▶ _TASK_:
Given the listing below, write out exactly the lines starting with the line that has "Q: What does r2SCAN+rVV10 give for Hg3CdTe4" and going on through the line that has "Answer: calculated band gap 5.91 eV", both kept.

▶ _DATA EXTRACTS_:
DFT results

Task: estimate the DD-r2SCANH with spin-orbit coupling result for Ba2Ca3Si2N6 in No. 12.
Answer: calculated band gap 3.22 eV

Q: What does r²SCAN give for OsC3O3Cl2 in No. 144?
A: The volume is 23.7 Å³ per atom.

Task: estimate the HSE06 result for LaV15F48 in No. 148.
Answer: calculated band gap 2.95 eV

Q: What does r²SCAN give for a (001)-oriented surface of W2GeSi3 in No. 129?
A: The surface energy is 1.50 J/m².

Task: estimate the r²SCAN result for Mn16CoNi3Bi8 in No. 89.
Answer: formation energy -0.08 eV per atom

Task: estimate the r²SCAN result for the (010) surface of ZnBeAlPN4 in P21/c.
Answer: ionization energy 5.50 eV

Q: What does r²SCAN give for Pt8Al in No. 139?
A: The formation energy is -0.34 eV per atom.

Q: What does r²SCAN give for Cu5TeS3 in No. 160?
A: The formation energy is -0.22 eV per atom.

Task: estimate the HSE06 result for Pd2Sc23Ga7O48 in No. 1.
Answer: calculated band gap with spin-orbit coupling 3.00 eV and energy above competing phases 29 meV/atom

Task: estimate the r2SCAN+rVV10 result for a (100)-oriented surface of CoIn3 in No. 136 (NM calculation).
Answer: surface energy 1.16 J/m²

Q: What does r²SCAN give for CaAg5Al7 in No. 44?
A: The mean energy of a set of vacancies is 0.64 eV.

Task: estimate the r²SCAN result for AgCu3Mo2Te8 in No. 5.
Answer: calculated band gap 0.50 eV

Task: estimate the r²SCAN result for Z phase (CrTaN).
Answer: formation energy -0.82 eV per atom

Q: What does r2SCAN+rVV10 give for Ba2AlSbTe2 in No. 62?
A: The bulk modulus is 33 GPa.

Task: estimate the r²SCAN result for In2Ti10N9 in No. 166.
Answer: density 5.99 g/cm³, energy above competing phases 18 meV/atom, cohesive energy 6.21 eV/atom and states at Fermi level 0.38 per eV per atom

Task: estimate the r²SCAN result for a (112)-oriented surface of Ti2RuAu2 in No. 139.
Answer: work function 4.14 eV

Q: What does r2SCAN+rVV10 give for Hg3CdTe4 in No. 215?
A: The density is 7.32 g/cm³, the energy above competing phases is 4 meV/atom and the cohesive energy is 1.94 eV/atom.

Task: estimate the r²SCAN result for Na8Au2Te5Cl30 in No. 2.
Answer: bulk modulus 8 GPa

Q: What does r²SCAN give for BaRh6SiAs3 in No. 187?
A: The bulk modulus is 178 GPa.

Q: What does r²SCAN give for Cu2WO4 in No. 60?
A: The bulk modulus is 70 GPa.

Q: What does r²SCAN give for Ca3SnTe5 in No. 119?
A: The formation energy is -1.25 eV per atom.

Task: estimate the r²SCAN result for Cd2TeSe in R3m.
Answer: calculated least direct gap 0.65 eV

Task: estimate the GW (G0W0 from r2SCAN) result for Lu2O2(CN2) in No. 164.
Answer: calculated band gap 5.91 eV

Q: What does r2SCAN+rVV10 give for Tl3SrHgTa3O14 in R-3m?
A: The density is 9.48 g/cm³ and the cohesive energy is 5.58 eV/atom.

Q: What does r²SCAN give for half-Heusler LiBeN?
A: The formation energy is -0.83 eV per atom.

Task: estimate the r²SCAN result for CaOs2Ge2 in No. 139.
Answer: density 10.40 g/cm³, cohesive energy 5.50 eV/atom and states at Fermi level 0.51 per eV per atom

Task: estimate the r²SCAN result for MgFe2Ir4Al in P4/mmm.
Answer: largest atomic moment 3.49 μB, magnetisation 0.96 T, size of the spin polarisation at Fermi level 80 % and lead of parallel spins over the best other order 164 meV per magnetic atom

Q: What does r²SCAN give for a (20-21)-oriented surface of HfGa2Al in No. 164?
A: The work function is 4.35 eV.

Q: What does r²SCAN give for Na2Al2Te3S in No. 63?
A: The volume is 27.4 Å³ per atom.

Q: What does r²SCAN give for Mg4InGa7Te16 in No. 81?
A: The magnetic moment is 0.00 μB per atom.

Q: What does HSE06+D3 give for InAl2As3 in Cc?
A: The magnetic moment is 0.00 μB per atom.

Task: estimate the r²SCAN result for Sr3SbBr3 in No. 214.
Answer: density 3.84 g/cm³, energy above competing phases 12 meV/atom and cohesive energy 3.73 eV/atom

▶ _ANSWER SECTION_:
Q: What does r2SCAN+rVV10 give for Hg3CdTe4 in No. 215?
A: The density is 7.32 g/cm³, the energy above competing phases is 4 meV/atom and the cohesive energy is 1.94 eV/atom.

Task: estimate the r²SCAN result for Na8Au2Te5Cl30 in No. 2.
Answer: bulk modulus 8 GPa

Q: What does r²SCAN give for BaRh6SiAs3 in No. 187?
A: The bulk modulus is 178 GPa.

Q: What does r²SCAN give for Cu2WO4 in No. 60?
A: The bulk modulus is 70 GPa.

Q: What does r²SCAN give for Ca3SnTe5 in No. 119?
A: The formation energy is -1.25 eV per atom.

Task: estimate the r²SCAN result for Cd2TeSe in R3m.
Answer: calculated least direct gap 0.65 eV

Task: estimate the GW (G0W0 from r2SCAN) result for Lu2O2(CN2) in No. 164.
Answer: calculated band gap 5.91 eV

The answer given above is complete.